# Problem details
In the entries below, count the lines that include the word "Cmcm" and reply with the number alone.

# Task inputs

r²SCAN run on monoclinic potassium ferricyanide finished: m_h at 7° to [100] = 15 m0, hole effective mass along [010] = 38 m0, hole effective mass at 7° from the normal to the ab plane = 41 m0
r²SCAN+U run on Fe5Mn3O12 (P1, no. 1) finished: hole effective mass along the c axis = 13 m0
r²SCAN+rVV10 run on At2Cr (C2/m, no. 12) finished: hole effective mass at 8° from [10−1] = 1.2 m0, hole effective mass at 8° from [101] = 3.6 m0, hole effective mass along [010] = 4.6 m0
r²SCAN+rVV10 run on CsK2In3Cl6 (C2/m) finished: hole effective mass along [010] = 1.4 m0, hole effective mass along the c axis = 2.4 m0
r²SCAN+rVV10 run on GaPSiSr2 (P21/m, no. 11) finished: hole effective mass along [010] = 0.11 m0, hole effective mass at 5° from the normal to the ab plane = 0.76 m0, m_h at 5° to [100] = 1.5 m0
r²SCAN run on CsCuH6Ni (P312, no. 149) finished: in-plane (ab) hole effective mass = 0.57 m0, hole effective mass along the c axis = 9.2 m0
r²SCAN+rVV10 run on ScBr3 (R-3) finished: in-plane (ab) hole effective mass = 3.7 m0, hole effective mass along the c axis = 0.67 m0
r²SCAN run on Cu2MnS4Ti (I-42m, no. 121) finished: in-plane (ab) hole effective mass = 3.0 m0, hole effective mass along the c axis = 1.9 m0
r²SCAN+rVV10 run on Cl8CsLaZn2 (R-3, no. 148) finished: in-plane (ab) hole effective mass = 6.6 m0
r²SCAN run on CsAsOF4 (P21/c) finished: m*_h,a = 11 m0
r²SCAN run on MgO9P3 (Cc, no. 9) finished: m_h at 13° to [100] = 17 m0, hole effective mass at 13° from the normal to the ab plane = 34 m0, hole effective mass along [010] = 44 m0
r²SCAN+U run on BaErFe4O7 (C2, no. 5) finished: hole effective mass at 17° from the normal to the ab plane = 4.2 m0, m_h at 17° to [100] = 5.8 m0, hole effective mass along [010] = 7.8 m0
r²SCAN run on AgO3Te (P21/m, no. 11) finished: hole effective mass at 4° from [10−1] = 2.0 m0, hole effective mass at 18° from [101] = 4.8 m0, hole effective mass along [010] = 13 m0
r²SCAN+rVV10 run on C11H18Cl2N4OPdS (P-1, no. 2) finished: m_h* (3° from b) = 29 m0
r²SCAN+U+rVV10 run on Br8CrIn3Tl3 (C2/m, no. 12) finished: hole effective mass at 7° from the c axis = 0.41 m0, hole effective mass along [010] = 0.43 m0, hole mass 7° off the bc-plane normal = 0.89 m0
r²SCAN run on O7TaY3 (P1, no. 1) finished: m_h* (16° from b) = 1.8 m0, hole mass 16° off the bc-plane normal = 6.1 m0
r²SCAN+rVV10 run on CaI3Rb (Cmcm, no. 63) finished: m*_h,a = 1.1 m0, hole effective mass along the c axis = 2.2 m0, hole effective mass along [010] = 3.1 m0
r²SCAN+U run on Sr2LaWO6 (C2/m) finished: hole effective mass at 5° from the c axis = 3.9 m0, hole effective mass along [010] = 4.2 m0, hole mass 5° off the bc-plane normal = 31 m0
r²SCAN+rVV10 run on C8H16 (P21/c, no. 14) finished: hole effective mass at 4° from [10−1] = 1.8 m0, hole mass 28° off the bc-plane normal = 2.7 m0, hole effective mass along [010] = 3.6 m0
r²SCAN run on K3NpO6Rb2 (C2/m, no. 12) finished: hole effective mass along [010] = 6.1 m0, hole mass 11° off the bc-plane normal = 7.0 m0, hole effective mass at 11° from the c axis = 21 m0
r²SCAN+rVV10 run on arsenic pentasulfide (Fdd2, no. 43) finished: m*_h,a = 0.92 m0, hole effective mass along the c axis = 1.1 m0, hole effective mass along [010] = 6.4 m0
r²SCAN+U run on CaCrO7P2 (P21/c, no. 14) finished: hole effective mass at 5° from the c axis = 19 m0
r²SCAN+rVV10 run on MgNa2Se4U (P2/m, no. 10) finished: hole effective mass along [010] = 0.53 m0
r²SCAN+rVV10 run on CsMnS3Sb (Cmcm, no. 63) finished: hole effective mass along the c axis = 0.12 m0, m*_h,a = 0.75 m0, hole effective mass along [010] = 3.3 m0
r²SCAN+rVV10 run on Cl5Fr2OTa (I4mm, no. 107) finished: in-plane (ab) hole effective mass = 3.0 m0, hole effective mass along the c axis = 4.5 m0
r²SCAN run on BBe2FO3 (R-3c, no. 167) finished: in-plane (ab) hole effective mass = 1.8 m0, hole effective mass along the c axis = 5.0 m0
r²SCAN+U+rVV10 run on Br4Cl3Cr3S (P3m1, no. 156) finished: in-plane (ab) hole effective mass = 5.7 m0, hole effective mass along the c axis = 10 m0
r²SCAN run on NpO6Sr2Y (P21/c, no. 14) finished: hole effective mass along the c axis = 6.8 m0, hole effective mass along [010] = 8.4 m0
r²SCAN+rVV10 run on InKSb (C2/m, no. 12) finished: hole effective mass at 8° from [10−1] = 0.27 m0, hole effective mass at 12° from [101] = 1.0 m0, hole effective mass along [010] = 1.2 m0
r²SCAN+rVV10 run on Tl2ZnSe4 (I-4) finished: in-plane (ab) hole effective mass = 0.56 m0, hole effective mass along the c axis = 0.70 m0
r²SCAN run on B4CuHo2O10 (P21/c, no. 14) finished: m*_h,a = 26 m0, hole effective mass along [010] = 32 m0
r²SCAN run on BaCuLuS3 (Cmcm, no. 63) finished: m*_h,a = 0.50 m0, hole effective mass along the c axis = 1.4 m0, hole effective mass along [010] = 2.3 m0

# Written reply
3